→ Task brief
Below are the records; copy exactly the stretch from the line containing "S -0.564 6.383 12.52" through the line containing "Sc -3.848 5.886 28.054", both ends included, and nothing else.

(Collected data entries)
#####
Relaxed structures: Fd-3m ScNi2(111) on Pa-3 CuS2(100)

5 cells of ScNi2(111) on 3 of CuS2(100), with [1-21] along [011]; the film is strained by +1.1% and −2.7% in the plane and +0.7% along its normal. The learned potential PET-MAD placed the film on the substrate, for up to three pairs of terminations. DFT then relaxed up to 6 Å on each side of the interface, with the rest of the substrate held and the rest of the film rigid, and the same atoms of each slab alone.

The interface (24 Cu, 60 Ni, 48 S and 30 Sc atoms), relaxed in r2SCAN+rVV10:
162
Lattice="5.7607 5.7607 0 -11.5214 5.7607 0 0 0 35.84" pbc="T T F"
S -0.616 0.732 6.687
S -2.267 3.613 6.689
S 3.494 3.613 6.689
S -6.376 6.493 6.687
S -0.616 6.493 6.687
S -2.267 9.374 6.689
Cu -5.872 2.946 7.482
Cu -0.112 2.946 7.482
Cu -8.539 5.828 7.483
Cu -2.778 5.828 7.483
Cu 2.983 5.828 7.483
Cu -5.872 8.707 7.482
S -3.48 2.369 7.755
S 2.281 2.369 7.755
S -5.165 5.249 7.755
S 0.596 5.249 7.755
S -3.48 8.13 7.755
S -5.165 11.009 7.755
S -0.605 2.273 9.662
S -8.037 5.155 9.663
S -2.277 5.155 9.663
S 3.484 5.155 9.663
S -6.365 8.034 9.662
S -0.605 8.034 9.662
Cu -2.908 2.876 10.164
Cu 2.853 2.876 10.164
Cu -11.496 5.757 10.164
Cu -5.736 5.757 10.164
Cu 0.025 5.757 10.164
Cu -2.908 8.636 10.164
S -5.172 3.47 10.786
S 0.588 3.47 10.786
S -9.229 6.351 10.788
S -3.468 6.351 10.788
S 2.293 6.351 10.788
S -5.172 9.23 10.786
S -0.616 0.539 12.418
S -2.325 3.47 12.447
S 3.459 3.488 12.446
S -6.358 6.361 12.481
S -0.564 6.383 12.52
S -2.271 9.181 12.462
Cu 0 2.958 12.991
Cu -8.656 5.762 13.041
Cu -5.736 2.904 13.104
Cu -2.904 5.755 13.089
Cu 2.885 5.774 13.125
Cu -5.769 8.656 13.159
S 2.251 2.279 13.558
S -5.178 10.917 13.604
S -3.455 2.279 13.666
S -5.222 5.177 13.686
S 0.6 5.212 13.71
S -3.436 8.017 13.67
S -0.398 2.457 15.211
S -8.209 5.194 15.325
S -2.598 5.194 15.428
Cu -8.45 8.753 15.447
Cu -0.328 0.257 15.484
S -6.196 8.191 15.522
Cu -2.444 8.702 15.583
Cu -2.575 2.931 15.696
S 3.308 5.273 15.739
Cu -6.099 5.917 15.668
Cu -0.429 5.87 15.657
S -0.217 8.111 15.752
Sc -6.872 9.721 17.296
Sc -0.062 2.363 17.518
S -10.686 5.643 17.475
Sc -8.218 4.874 17.64
Sc -3.165 5.591 17.683
S -2.721 2.192 17.849
S 2.45 2.813 17.822
S -0.025 4.97 17.785
S -3.132 8.169 17.786
S -5.711 5.504 17.868
Sc 0.507 7.42 17.916
Ni 1.593 4.331 19.333
Ni -1.752 7.887 19.439
Ni -3.054 3.417 19.531
Ni -6.452 6.71 19.493
Ni -5.433 11.298 19.499
Sc 3.478 6.324 19.841
Sc -4.558 8.626 19.879
Sc -5.621 4.136 19.989
Sc -1.026 5.204 20.04
Sc -9.083 7.441 19.986
Ni 0.026 1.141 21.425
Ni 0.638 3.446 21.442
Ni 2.921 4.014 21.399
Ni -9.758 5.152 21.426
Ni 1.242 5.754 21.369
Ni -2.814 6.924 21.435
Ni -0.483 7.497 21.379
Ni -6.873 8.062 21.423
Ni -2.233 9.216 21.425
Ni -6.309 10.353 21.444
Ni -3.964 2.314 21.455
Ni -1.686 2.898 21.47
Ni -3.406 4.647 21.48
Ni -7.44 5.752 21.457
Ni -5.143 6.38 21.495
Sc 3.499 6.319 22.844
Sc -5.712 4.01 22.928
Sc -1.099 5.171 22.944
Sc -9.184 7.465 22.918
Sc -4.561 8.63 22.874
Ni -0.336 2.471 23.391
Ni -8.42 4.768 23.393
Ni -3.805 5.939 23.418
Ni 0.796 7.054 23.386
Ni -7.283 9.371 23.398
Sc -3.047 3.215 23.88
Sc 1.581 4.388 23.856
Sc -6.506 6.696 23.878
Sc -1.896 7.837 23.859
Sc -5.371 11.279 23.865
Ni -1.323 1.497 25.362
Ni 0.974 2.071 25.362
Ni -0.75 3.793 25.364
Ni -7.091 4.375 25.362
Ni 3.858 4.945 25.364
Ni -4.779 4.953 25.362
Ni -2.483 5.527 25.362
Ni -8.815 6.097 25.364
Ni -0.171 6.105 25.362
Ni 2.126 6.679 25.362
Ni -4.207 7.249 25.364
Ni -8.236 8.41 25.362
Ni 0.402 8.401 25.364
Ni -5.939 8.984 25.362
Ni -3.627 9.562 25.362
Sc -3.059 3.218 26.871
Sc 1.549 4.37 26.871
Sc -6.516 6.674 26.871
Sc -1.907 7.826 26.871
Sc -5.364 11.283 26.871
Ni -5.754 3.981 27.302
Ni -1.146 5.133 27.302
Ni 3.463 6.285 27.302
Ni -9.211 7.437 27.302
Ni -4.602 8.589 27.302
Sc -0.391 2.43 28.054
Sc -8.456 4.734 28.054
Sc -3.848 5.886 28.054
Sc 0.761 7.038 28.054
Sc -7.304 9.342 28.054
Ni -2.703 1.871 29.194
Ni 1.906 3.023 29.194
Ni -4.406 3.574 29.192
Ni -2.127 4.148 29.189
Ni 0.203 4.726 29.192
Ni -6.159 5.327 29.194
Ni 2.481 5.3 29.189
Ni 4.811 5.878 29.192
Ni -10.192 6.452 29.189
Ni -1.551 6.479 29.194
Ni -7.862 7.03 29.192
Ni -5.584 7.604 29.189
Ni -3.254 8.182 29.192
Ni -0.975 8.756 29.189
Ni -5.007 9.936 29.194

The strained slab of Fd-3m ScNi2(111) alone (60 Ni and 30 Sc atoms), relaxed in r2SCAN+rVV10:
90
Lattice="5.7607 5.7607 0 -11.5214 5.7607 0 0 0 24" pbc="T T F"
Sc -0.299 2.513 6.812
Sc -8.364 4.82 6.812
Sc -3.754 5.97 6.812
Sc 0.853 7.123 6.813
Sc -7.212 9.427 6.812
Ni -3.015 3.251 7.371
Ni 1.593 4.402 7.371
Ni -11.08 5.555 7.371
Ni -6.473 6.707 7.371
Ni -1.863 7.859 7.371
Sc -5.712 4.014 7.973
Sc -1.102 5.165 7.974
Sc 3.506 6.317 7.974
Sc -9.168 7.47 7.974
Sc -4.559 8.622 7.973
Ni 0.035 1.13 9.334
Ni -4 2.268 9.325
Ni -1.681 2.846 9.334
Ni 0.608 3.42 9.326
Ni 2.927 3.998 9.334
Ni -3.422 4.587 9.334
Ni -9.746 5.151 9.333
Ni -7.457 5.724 9.326
Ni 1.187 5.739 9.334
Ni -5.138 6.303 9.333
Ni -2.848 6.876 9.326
Ni -0.529 7.455 9.333
Ni -6.878 8.043 9.334
Ni -2.27 9.195 9.333
Ni -6.305 10.333 9.326
Sc -5.727 3.995 10.872
Sc -1.119 5.148 10.872
Sc 3.49 6.299 10.873
Sc -9.183 7.452 10.872
Sc -4.576 8.604 10.872
Ni -0.356 2.453 11.332
Ni -8.421 4.757 11.331
Ni -3.813 5.91 11.331
Ni 0.796 7.062 11.332
Ni -7.269 9.366 11.332
Sc -3.057 3.209 11.815
Sc 1.55 4.361 11.815
Sc -6.514 6.665 11.815
Sc -1.907 7.819 11.815
Sc -5.362 11.275 11.815
Ni -1.329 1.478 13.3
Ni 0.968 2.052 13.3
Ni -0.756 3.774 13.302
Ni -7.097 4.356 13.3
Ni -4.785 4.935 13.3
Ni 3.852 4.926 13.302
Ni -2.489 5.508 13.3
Ni -8.821 6.078 13.302
Ni -0.177 6.087 13.3
Ni 2.12 6.661 13.3
Ni -4.213 7.231 13.302
Ni -8.242 8.391 13.3
Ni 0.396 8.383 13.302
Ni -5.945 8.965 13.3
Ni -3.633 9.543 13.3
Sc -3.065 3.199 14.809
Sc 1.543 4.351 14.809
Sc -6.522 6.656 14.809
Sc -1.913 7.808 14.809
Sc -5.37 11.264 14.809
Ni -5.76 3.962 15.239
Ni -1.152 5.114 15.239
Ni 3.457 6.266 15.239
Ni -9.217 7.419 15.239
Ni -4.608 8.571 15.239
Sc -0.397 2.411 15.992
Sc -8.462 4.715 15.992
Sc -3.853 5.867 15.992
Sc 0.755 7.019 15.992
Sc -7.31 9.324 15.992
Ni -2.709 1.852 17.132
Ni 1.9 3.004 17.132
Ni -4.412 3.555 17.13
Ni -2.133 4.129 17.127
Ni 0.197 4.707 17.13
Ni -6.165 5.309 17.132
Ni 2.475 5.281 17.127
Ni 4.805 5.859 17.13
Ni -10.198 6.434 17.127
Ni -1.557 6.461 17.132
Ni -7.868 7.011 17.13
Ni -5.59 7.586 17.127
Ni -3.26 8.164 17.13
Ni -0.981 8.738 17.127
Ni -5.013 9.917 17.132

The interface (24 Cu, 60 Ni, 48 S and 30 Sc atoms), relaxed in r2SCAN+rVV10:
162
Lattice="5.7607 5.7607 0 -11.5214 5.7607 0 0 0 35.84" pbc="T T F"
S -0.616 0.732 6.592
S -2.267 3.613 6.594
S 3.494 3.613 6.594
S -6.376 6.493 6.592
S -0.616 6.493 6.592
S -2.267 9.374 6.594
Cu -5.872 2.946 7.387
Cu -0.112 2.946 7.387
Cu -8.539 5.828 7.388
Cu -2.778 5.828 7.388
Cu 2.983 5.828 7.388
Cu -5.872 8.707 7.387
S -3.48 2.369 7.66
S 2.281 2.369 7.66
S -5.165 5.249 7.66
S 0.596 5.249 7.66
S -3.48 8.13 7.66
S -5.165 11.009 7.66
S -0.605 2.273 9.567
S -8.037 5.155 9.568
S -2.277 5.155 9.568
S 3.484 5.155 9.568
S -6.365 8.034 9.567
S -0.605 8.034 9.567
Cu -2.908 2.876 10.069
Cu 2.853 2.876 10.069
Cu -11.496 5.757 10.069
Cu -5.736 5.757 10.069
Cu 0.025 5.757 10.069
Cu -2.908 8.636 10.069
S -5.172 3.47 10.691
S 0.588 3.47 10.691
S -9.229 6.351 10.693
S -3.468 6.351 10.693
S 2.293 6.351 10.693
S -5.172 9.23 10.691
S -6.362 6.354 12.326
S -0.554 0.637 12.447
S -2.257 3.434 12.43
S 3.415 3.459 12.404
S -0.625 6.297 12.39
S -2.265 9.276 12.356
Cu 0.024 2.892 12.928
Cu -0.01 8.634 12.949
Cu -5.74 8.731 12.918
Cu 2.851 5.75 13.024
Cu -2.861 5.766 12.991
Cu -8.58 5.78 13.069
S -5.14 5.198 13.474
S -3.438 8.072 13.498
S -3.482 2.281 13.553
S 0.519 5.106 13.587
S -9.236 8.011 13.634
S -5.118 10.993 13.638
S -6.042 8.216 15.141
S 3.115 5.112 15.338
S -0.311 8.1 15.349
S -2.617 5.386 15.404
Cu -2.579 8.732 15.425
Cu -4.041 3.509 15.483
Cu 5.288 5.812 15.47
Cu -5.854 6.007 15.489
Cu -0.303 5.864 15.596
Cu -8.241 8.618 15.619
S -7.983 5.184 15.653
S -0.848 2.278 15.952
Sc -6.536 3.882 17.262
Sc -1.812 4.142 17.274
Sc 3.222 6.402 17.361
Sc -5.692 8.501 17.466
Sc 0.851 2.057 17.734
S 0.609 4.923 17.744
S -8.172 7.591 17.731
S -3.922 2.763 17.769
S -5.118 5.995 17.789
S -2.943 8.421 17.809
S -5.925 11.058 17.764
Ni -3.914 7.255 19.41
Ni -0.374 3.781 19.539
Ni 1.924 4.462 19.506
Ni -4.413 4.902 19.537
Ni 0.082 6.137 19.527
Ni -8.538 6.211 19.514
Ni -6.248 6.701 19.549
Ni -1.6 7.876 19.532
Ni -0.932 1.522 19.635
Ni -5.074 2.644 19.611
Ni -2.71 3.152 19.591
Ni 4.223 5.012 19.553
Ni -7.92 8.515 19.631
Ni -3.302 9.653 19.552
Ni -10.756 5.589 19.68
Sc -6.769 4.401 20.82
Sc -2.17 5.537 20.755
Sc 2.446 6.675 20.832
Sc -5.572 8.983 20.867
Sc 1.356 2.129 20.953
Ni -1.366 2.895 21.496
Ni 3.227 4.077 21.509
Ni -9.398 5.181 21.521
Ni -4.833 6.313 21.455
Ni -0.283 7.457 21.49
Sc -2.917 8.208 21.945
Sc -4.091 3.6 21.992
Sc 0.503 4.816 21.966
Sc 5.154 5.912 21.995
Sc -7.524 7.073 21.985
Ni -2.365 1.875 23.433
Ni -5.822 5.328 23.431
Ni -3.509 5.909 23.439
Ni -5.237 7.641 23.442
Ni -4.66 9.939 23.442
Ni -0.045 2.455 23.457
Ni 2.248 3.038 23.451
Ni -1.781 4.182 23.469
Ni -8.105 4.749 23.47
Ni 2.81 5.351 23.475
Ni -9.835 6.49 23.481
Ni -1.221 6.478 23.453
Ni 1.092 7.065 23.451
Ni -0.636 8.794 23.459
Ni -6.964 9.378 23.453
Sc -4.088 3.61 24.951
Sc 0.521 4.763 24.951
Sc 5.129 5.915 24.951
Sc -7.544 7.067 24.951
Sc -2.936 8.219 24.951
Ni 1.276 2.064 25.421
Ni -6.789 4.368 25.421
Ni -2.18 5.52 25.421
Ni 2.428 6.672 25.421
Ni -5.637 8.976 25.421
Sc -1.425 2.817 25.934
Sc 3.184 3.97 25.934
Sc -9.489 5.122 25.934
Sc -4.881 6.274 25.934
Sc -0.272 7.426 25.934
Ni 0.306 1.092 27.378
Ni -3.731 2.245 27.372
Ni 0.877 3.397 27.372
Ni -5.458 3.97 27.376
Ni -3.151 4.549 27.378
Ni -0.849 5.122 27.376
Ni -7.188 5.701 27.372
Ni 1.458 5.701 27.378
Ni 3.76 6.274 27.376
Ni -2.579 6.853 27.372
Ni -8.914 7.426 27.376
Ni -6.607 8.005 27.378
Ni -4.305 8.579 27.376
Ni -1.998 9.157 27.378
Ni -6.036 10.31 27.372
Sc -1.431 2.809 28.9
Sc 3.178 3.961 28.9
Sc -9.496 5.113 28.9
Sc -4.888 6.265 28.9
Sc -0.279 7.417 28.9
Ni -4.13 3.566 29.265
Ni 0.479 4.718 29.265
Ni 5.087 5.87 29.265
Ni -7.586 7.023 29.265
Ni -2.978 8.175 29.265

The strained slab of Fd-3m ScNi2(111) alone (60 Ni and 30 Sc atoms), relaxed in r2SCAN+rVV10:
90
Lattice="5.7607 5.7607 0 -11.5214 5.7607 0 0 0 25.6" pbc="T T F"
Sc 1.335 2.115 7.274
Sc -6.73 4.419 7.274
Sc -2.121 5.572 7.274
Sc 2.488 6.724 7.274
Sc -5.577 9.028 7.274
Ni -0.962 1.525 8.592
Ni -4.992 2.705 8.585
Ni -2.716 3.273 8.589
Ni -0.383 3.858 8.585
Ni 1.893 4.425 8.589
Ni -4.418 4.982 8.592
Ni 4.225 5.01 8.585
Ni -10.781 5.577 8.589
Ni 0.19 6.134 8.592
Ni -8.448 6.162 8.585
Ni -6.172 6.729 8.589
Ni -3.84 7.314 8.585
Ni -1.564 7.881 8.589
Ni -7.875 8.438 8.592
Ni -3.266 9.59 8.592
Sc 1.331 2.112 10.106
Sc -6.734 4.417 10.106
Sc -2.125 5.569 10.106
Sc 2.483 6.721 10.106
Sc -5.581 9.025 10.106
Ni -1.365 2.875 10.527
Ni 3.244 4.027 10.527
Ni -9.43 5.18 10.527
Ni -4.821 6.332 10.527
Ni -0.212 7.484 10.527
Sc -4.065 3.631 11.061
Sc 0.544 4.783 11.061
Sc 5.152 5.935 11.061
Sc -7.521 7.087 11.061
Sc -2.913 8.239 11.061
Ni -2.336 1.902 12.525
Ni -0.037 2.478 12.524
Ni 2.273 3.054 12.525
Ni -1.761 4.201 12.525
Ni -8.102 4.782 12.524
Ni -5.792 5.359 12.525
Ni 2.848 5.353 12.525
Ni -3.493 5.935 12.524
Ni -9.826 6.505 12.525
Ni -1.183 6.511 12.525
Ni 1.115 7.087 12.524
Ni -5.217 7.657 12.525
Ni -0.609 8.809 12.525
Ni -6.95 9.391 12.524
Ni -4.64 9.967 12.525
Sc -4.068 3.626 14.024
Sc 0.541 4.778 14.024
Sc 5.149 5.93 14.024
Sc -7.524 7.082 14.024
Sc -2.916 8.235 14.024
Ni 1.296 2.079 14.495
Ni -6.769 4.383 14.495
Ni -2.16 5.536 14.495
Ni 2.448 6.688 14.495
Ni -5.617 8.992 14.495
Sc -1.405 2.833 15.007
Sc 3.204 3.985 15.007
Sc -9.47 5.137 15.007
Sc -4.861 6.289 15.007
Sc -0.253 7.441 15.007
Ni -3.712 2.26 16.445
Ni 0.897 3.412 16.445
Ni -5.438 3.985 16.45
Ni -0.829 5.138 16.45
Ni -7.168 5.717 16.445
Ni 3.779 6.29 16.45
Ni -2.559 6.869 16.445
Ni -8.894 7.442 16.45
Ni -4.286 8.594 16.45
Ni -6.016 10.325 16.445
Ni 0.326 1.108 16.452
Ni -3.131 4.564 16.452
Ni 1.478 5.716 16.452
Ni -6.587 8.021 16.452
Ni -1.979 9.173 16.452
Sc -1.411 2.824 17.973
Sc 3.197 3.976 17.973
Sc -9.476 5.128 17.973
Sc -4.868 6.281 17.973
Sc -0.259 7.433 17.973
Ni -4.11 3.582 18.338
Ni 0.499 4.734 18.338
Ni 5.107 5.886 18.338
Ni -7.566 7.038 18.338
Ni -2.958 8.19 18.338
#####
→ Completed exercise
S -0.564 6.383 12.52
S -2.271 9.181 12.462
Cu 0 2.958 12.991
Cu -8.656 5.762 13.041
Cu -5.736 2.904 13.104
Cu -2.904 5.755 13.089
Cu 2.885 5.774 13.125
Cu -5.769 8.656 13.159
S 2.251 2.279 13.558
S -5.178 10.917 13.604
S -3.455 2.279 13.666
S -5.222 5.177 13.686
S 0.6 5.212 13.71
S -3.436 8.017 13.67
S -0.398 2.457 15.211
S -8.209 5.194 15.325
S -2.598 5.194 15.428
Cu -8.45 8.753 15.447
Cu -0.328 0.257 15.484
S -6.196 8.191 15.522
Cu -2.444 8.702 15.583
Cu -2.575 2.931 15.696
S 3.308 5.273 15.739
Cu -6.099 5.917 15.668
Cu -0.429 5.87 15.657
S -0.217 8.111 15.752
Sc -6.872 9.721 17.296
Sc -0.062 2.363 17.518
S -10.686 5.643 17.475
Sc -8.218 4.874 17.64
Sc -3.165 5.591 17.683
S -2.721 2.192 17.849
S 2.45 2.813 17.822
S -0.025 4.97 17.785
S -3.132 8.169 17.786
S -5.711 5.504 17.868
Sc 0.507 7.42 17.916
Ni 1.593 4.331 19.333
Ni -1.752 7.887 19.439
Ni -3.054 3.417 19.531
Ni -6.452 6.71 19.493
Ni -5.433 11.298 19.499
Sc 3.478 6.324 19.841
Sc -4.558 8.626 19.879
Sc -5.621 4.136 19.989
Sc -1.026 5.204 20.04
Sc -9.083 7.441 19.986
Ni 0.026 1.141 21.425
Ni 0.638 3.446 21.442
Ni 2.921 4.014 21.399
Ni -9.758 5.152 21.426
Ni 1.242 5.754 21.369
Ni -2.814 6.924 21.435
Ni -0.483 7.497 21.379
Ni -6.873 8.062 21.423
Ni -2.233 9.216 21.425
Ni -6.309 10.353 21.444
Ni -3.964 2.314 21.455
Ni -1.686 2.898 21.47
Ni -3.406 4.647 21.48
Ni -7.44 5.752 21.457
Ni -5.143 6.38 21.495
Sc 3.499 6.319 22.844
Sc -5.712 4.01 22.928
Sc -1.099 5.171 22.944
Sc -9.184 7.465 22.918
Sc -4.561 8.63 22.874
Ni -0.336 2.471 23.391
Ni -8.42 4.768 23.393
Ni -3.805 5.939 23.418
Ni 0.796 7.054 23.386
Ni -7.283 9.371 23.398
Sc -3.047 3.215 23.88
Sc 1.581 4.388 23.856
Sc -6.506 6.696 23.878
Sc -1.896 7.837 23.859
Sc -5.371 11.279 23.865
Ni -1.323 1.497 25.362
Ni 0.974 2.071 25.362
Ni -0.75 3.793 25.364
Ni -7.091 4.375 25.362
Ni 3.858 4.945 25.364
Ni -4.779 4.953 25.362
Ni -2.483 5.527 25.362
Ni -8.815 6.097 25.364
Ni -0.171 6.105 25.362
Ni 2.126 6.679 25.362
Ni -4.207 7.249 25.364
Ni -8.236 8.41 25.362
Ni 0.402 8.401 25.364
Ni -5.939 8.984 25.362
Ni -3.627 9.562 25.362
Sc -3.059 3.218 26.871
Sc 1.549 4.37 26.871
Sc -6.516 6.674 26.871
Sc -1.907 7.826 26.871
Sc -5.364 11.283 26.871
Ni -5.754 3.981 27.302
Ni -1.146 5.133 27.302
Ni 3.463 6.285 27.302
Ni -9.211 7.437 27.302
Ni -4.602 8.589 27.302
Sc -0.391 2.43 28.054
Sc -8.456 4.734 28.054
Sc -3.848 5.886 28.054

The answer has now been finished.